• **ASSIGNMENT**
The answer must be an exact reproduction of the lines from the start of the records below through the line containing "SrBiO(AlO$_3$) & P2$_1$/c, no.", and nothing more.

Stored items
::::::::::

## Ba2AlO3F (P4/nmm), (101) surface
ML-r²SCAN results
surface energy γ: 0.73 J m⁻²

## orthorhombic CuGa2AsTe2 (Cmc21, no. 36)
ML-r2SCAN+rVV10 results
CBM effective mass: 0.096 m_0

## cubic Ge (Im-3m, no. 229), dilute limit of Pd doping
ML-r²SCAN results
enthalpy of solution from the pure element: -0.34 eV

## Pb0.5Ba0.5ZrO3–BiYO3 heterointerface, (001) orientation, at the in-plane lattice constant of LaInO3
an ML model of a dielectric-dependent hybrid + spin-orbit coupling results
remark: this method failed a lab check
band offset VBM(Ba0.5Pb0.5ZrO3) − VBM(BiYO3): -0.48 eV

Crystal & Symmetry & Theory & Valence-band spin-splitting coefficient α [eV Å] \\
\hline
SrBiO(AlO$_3$) & P2$_1$/c, no. 14 & ML-r²SCAN with spin–orbit coupling & 0.0000 \\
Li$_2$Sc(CO$_3$)(PO$_4$) & P2$_1$/m, no. 11 & ML-r²SCAN with spin–orbit coupling & 0.0000 \\
CsAgCdI4 & P-1 & ML-r²SCAN with spin–orbit coupling & 0.0000 \\
TlPbTeCl$_6$ & P$\bar{3}$1c, no. 163 & ML-r²SCAN with spin–orbit coupling & 0.0000 \\
Rb$_2$CaI$_3$Cl & Immm, no. 71 & ML-r²SCAN with spin–orbit coupling & 0.0000 \\
C$_8$H$_{20}$F$_4$O$_4$Te & P2$_1$, no. 4 & ML-r²SCAN with spin–orbit coupling & 0.0806 \\
Sr$_2$YGaTe$_5$ & Cmc2$_1$, no. 36 & ML-r²SCAN with spin–orbit coupling & 0.1855 \\
RbMnAuSe$_2$ & P1, no. 1 & ML-r²SCAN with spin–orbit coupling & 0.1497 \\
LiDyHgF6 & P-31c & ML-r²SCAN with spin–orbit coupling & 0.0000 \\
lithium nickel silicate & P2$_1$/c, no. 14 & ML-r²SCAN with spin–orbit coupling & 0.0000 \\
TlPdPS$_4$ & I4/mcm, no. 140 & ML-r²SCAN with spin–orbit coupling & 0.0000 \\
Lu$_3$AuO$_6$ & P2/m, no. 10 & ML-r²SCAN with spin–orbit coupling & 0.0000 \\
Rb$_3$Cd$_2$H$_3$F$_4$ & Immm, no. 71 & ML-r²SCAN with spin–orbit coupling & 0.0000 \\
P$_2$H & C2/m, no. 12 & ML-r²SCAN with spin–orbit coupling & 0.0000 \\
Ta3S7Cl & Cmmm & ML-r²SCAN with spin–orbit coupling & 0.0000 \\
Mg$_2$NbN$_3$ & Immm, no. 71 & ML-r²SCAN with spin–orbit coupling & 0.0000 \\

tetragonal Sr4OF6 (space group P42/nmc) was studied in ML-DFT (r2SCAN) (remark: without LO-TO splitting), where its ω_max(Γ) equals 424 cm-1. monoclinic Ag2Ga2SO3 (space group Cm) was studied in ML-DFT (r2SCAN) (remark: without LO-TO splitting), where its ω_max(Γ) equals 703 cm-1. Within ML-r²SCAN+U, monoclinic Ti3Na2Cl8 (space group C2/m) (remark: without LO-TO splitting) is found to have an ω_max(Γ) of 292 cm-1. MgSnN2 (space group I-42d) was studied in ML-DFT (r2SCAN) (remark: without LO-TO splitting), where its ω_max(Γ) equals 652 cm-1. triclinic Pb2CdZnNpBr11 (space group P-1) was studied in ML-r²SCAN+rVV10 (remark: without LO-TO splitting), where its ω_max(Γ) equals 195 cm-1. Within ML-r²SCAN+rVV10, rhombohedral Bi2S3 (space group R-3m) (remark: without LO-TO splitting) is found to have an ω_max(Γ) of 270 cm-1. Y(OH)2Cl (space group P21/m) was studied in ML-hybrid DFT (HSE06) (remark: without LO-TO splitting), where its ω_max(Γ) equals 3775 cm-1. Within ML-DFT (r2SCAN), Hf2WN (space group Immm) (remark: without LO-TO splitting) is found to have an ω_max(Γ) of 584 cm-1. Within ML-r²SCAN+rVV10, orthorhombic PbSrRb2Sb2 (space group Ibam) (remark: without LO-TO splitting) is found to have an ω_max(Γ) of 148 cm-1. Within ML-r²SCAN+U+rVV10, monoclinic NbBr2 (space group C2/m) (remark: without LO-TO splitting) is found to have an ω_max(Γ) of 290 cm-1. pyrochlore Ru2Dy2O7 was studied in ML-DFT (r2SCAN) (remark: without LO-TO splitting), where its ω_max(Γ) equals 706 cm-1. cubic Na4Be3P3O12Cl (space group P-43n) was studied in ML-DFT (r2SCAN) (remark: without LO-TO splitting), where its ω_max(Γ) equals 1162 cm-1.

A fitted model's guesses (not calculations)

Compound; Symmetry; Case; Theory; γ_surf [J m-2]
RbMgBi; Pnma; (001) surface; ML-r2SCAN; 0.3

Estimates from a network trained on simulations for real and hypothetical materials

Q: What does an ML model of a learned potential give for melt-quenched amorphous Si$_{0.55}$Mg$_{0.45}$O$_{1.05}$N$_{0.33}$?
A: The density is 2.73 g/cm³.

Task: estimate the ML model of a learned potential result for melt-quenched amorphous Si$_{0.74}$Ta$_{0.26}$O$_{1.2}$N$_{0.62}$.
Answer: density 4.06 g/cm³

Task: estimate the ML model of a learned potential result for melt-quenched amorphous Sc$_{2}$O$_{3}$-doped SiO$_{2}$ (22 mol% Sc$_{2}$O$_{3}$).
Answer: density 2.67 g/cm³

Q: What does an ML model of a learned potential give for melt-quenched amorphous Al$_{2}$O$_{3}$/Y$_{2}$O$_{3}$-doped SiO$_{2}$ (12.2 mol% Al$_{2}$O$_{3}$ and 4.1 mol% Y$_{2}$O$_{3}$)?
A: The density is 2.47 g/cm³.

Q: What does an ML model of a learned potential give for melt-quenched amorphous Si$_{0.54}$Ta$_{0.24}$Ti$_{0.22}$O$_{1.46}$N$_{0.44}$?
A: The density is 4.06 g/cm³.

Q: What does an ML model of a learned potential give for melt-quenched amorphous Sc$_{2}$O$_{3}$-doped GeO$_{2}$ (13.6 mol% Sc$_{2}$O$_{3}$)?
A: The density is 3.51 g/cm³.

Task: estimate the ML model of a learned potential result for melt-quenched amorphous Si$_{0.79}$Ti$_{0.21}$O$_{1.26}$N$_{0.49}$.
Answer: density 2.73 g/cm³

Task: estimate the ML model of a learned potential result for amorphous Sb24Ge25As6Se45.
Answer: density 4.98 g/cm³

# A fitted model's guesses for known or invented materials (not simulated directly)

Compound & Method & Remark & Predicted Tauc-plot optical bandgap [eV] \\
\hline
amorphous Si4Te60S36 & ML-r2SCAN with HSE06's shift & a learned potential made the glass; this method failed a lab check & 0.64 \\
Values estimated by a neural network (not simulated directly)

Formula	Symmetry	Case	Theory	Remark	Trap level Et − Ev (0/-1) [eV]
ZnAlAsSe	R3m	Pd(Zn) defect	ML-r²SCAN with HSE06 band edges	further charges may be stable	1.14
Ruddlesden–Popper Ba3Zr2O7	-	Mn(Zr) defect	ML-HSE	further charges may be stable	2.32
ZnO	P6_3mc	Li(Zn) defect	ML-DD-RSH-CAM	further charges may be stable	1.29
LaSc7In24S48	R3	Va(La) defect	ML-HSE	further charges may be stable	0.92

tetragonal copper nickel chloride (Cu2NiCl6) [#102] was studied in ML-r2SCAN+U+rVV10, where its effective mass of holes equals 3.7 m_e.
Within ML-r2SCAN with HSE06 band edges, a v_{H} center in triclinic MgSO3·5H2O [#2] (defect formation energy minimized over growth conditions) (remark: further charges may be stable) is found to have a midgap formation energy of 0.32 eV.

Output of a DFT surrogate for possibly hypothetical materials (not simulated directly).

[ML-r2SCAN+U] NaHgSn(PO4)3 [R3c]: effective mass of holes = 3.8 m₀
[ML-r2SCAN+U] Ga4Mo2O9 [P-3c1]: effective mass of holes = 6.0 m₀
[ML-r2SCAN+U] Li2CrVO4 [P4/mmm]: effective mass of holes = 4.0 m₀
[ML-r2SCAN+U] SrMn3(P2O7)2 [P2_1/c]: effective mass of holes = 19.5 m₀
[ML-r2SCAN+rVV10] Cs8Mg4Zn5GeAs10 [Pnma]: effective mass of holes = 1.20 m₀
[ML-DFT-r2SCAN] Ca3MgZr6Cd2O18 [P-1]: effective mass of holes = 5.9 m₀
[ML-r2SCAN+rVV10] C20H14Cl6La3N4 [P-1]: effective mass of holes = 7.3 m₀
[ML-DFT-r2SCAN] barium orthoplumbate (Ba2PbO4) [I4/mmm]: effective mass of holes = 1.65 m₀
[ML-r2SCAN+U] Sr2NbFe3GeO10 [P-42m]: effective mass of holes = 10.1 m₀
[ML-DFT-r2SCAN] CaZn3F8 [Cm]: effective mass of holes = 4.0 m₀
[ML-DFT-r2SCAN] Ce3N4 [R-3m]: effective mass of holes = 1.36 m₀
[ML-DFT-r2SCAN] Be2Sn2AsP3 [C2]: effective mass of holes = 0.35 m₀
[ML-DFT-r2SCAN] CdBeS2 [P-4m2]: effective mass of holes = 0.77 m₀
[ML-DFT-r2SCAN] RbKMgF4 [Cmcm]: effective mass of holes = 5.9 m₀
[ML-r2SCAN+rVV10] C13H20BrNO4 [P-1]: effective mass of holes = 11.7 m₀
[ML-r2SCAN+U] Rb4Mg3MnF12 [Im-3m]: effective mass of holes = 18.4 m₀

# A fitted model's guesses for possibly hypothetical materials (not calculations)

With ML-r²SCAN+rVV10, we obtain for Fm-3m Au(111) on Pnma GeS(001), fit 4 (remark: this method failed a lab check) a work of separation of 0.79 J/m^2. With ML-r²SCAN+rVV10, we obtain for Pm-3m ScPt(111) on R-3m KLuS2(0001) (remark: this method failed a lab check) a work of separation of 0.43 J/m^2. With ML-r²SCAN+rVV10, we obtain for the orthorhombic perovskite SrNbO3 (100)/tetragonal Ba3TiS5 (001) interface (remark: this method failed a lab check) a work of separation of 1.11 J/m^2. Calculations on C2/c Cu6Sn5(100) on F-43m InP(110) with ML-r²SCAN+rVV10 (remark: this method failed a lab check) yield a work of separation of 1.17 J/m^2. With ML-r²SCAN+rVV10, we obtain for the orthorhombic Ge2ON2 (110)/matlockite-type PbBrF (001) interface (remark: this method failed a lab check) a work of separation of 0.48 J/m^2. With ML-r²SCAN+rVV10, we obtain for P6/mmm BaAg5(0001) on Fm-3m Rb2Te(111) (remark: this method failed a lab check) a work of separation of 0.47 J/m^2. With ML-r²SCAN+rVV10, we obtain for I4/mmm Ca4P2O(001) on Fd-3m Bi2Ru2O7(111), fit 2 (remark: this method failed a lab check) a work of separation of 1.77 J/m^2. Calculations on the 1T-PtTe2 (0001)/hexagonal LaCu2 (10-11) interface with ML-r²SCAN+rVV10 (remark: this method failed a lab check) yield a work of separation of 1.50 J/m^2.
# Approximate values from a learned model for real and hypothetical materials

Calculations on K4Si2O[Ga4O8(OH)]2 [Pmmn, no. 59] with ML-r2SCAN shifted to the HSE06 gap yield an Abbe number (ν_d) of 56.0.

::::::::::

• **RESPONSE BOX**
## Ba2AlO3F (P4/nmm), (101) surface
ML-r²SCAN results
surface energy γ: 0.73 J m⁻²

## orthorhombic CuGa2AsTe2 (Cmc21, no. 36)
ML-r2SCAN+rVV10 results
CBM effective mass: 0.096 m_0

## cubic Ge (Im-3m, no. 229), dilute limit of Pd doping
ML-r²SCAN results
enthalpy of solution from the pure element: -0.34 eV

## Pb0.5Ba0.5ZrO3–BiYO3 heterointerface, (001) orientation, at the in-plane lattice constant of LaInO3
an ML model of a dielectric-dependent hybrid + spin-orbit coupling results
remark: this method failed a lab check
band offset VBM(Ba0.5Pb0.5ZrO3) − VBM(BiYO3): -0.48 eV

Crystal & Symmetry & Theory & Valence-band spin-splitting coefficient α [eV Å] \\
\hline
SrBiO(AlO$_3$) & P2$_1$/c, no. 14 & ML-r²SCAN with spin–orbit coupling & 0.0000 \\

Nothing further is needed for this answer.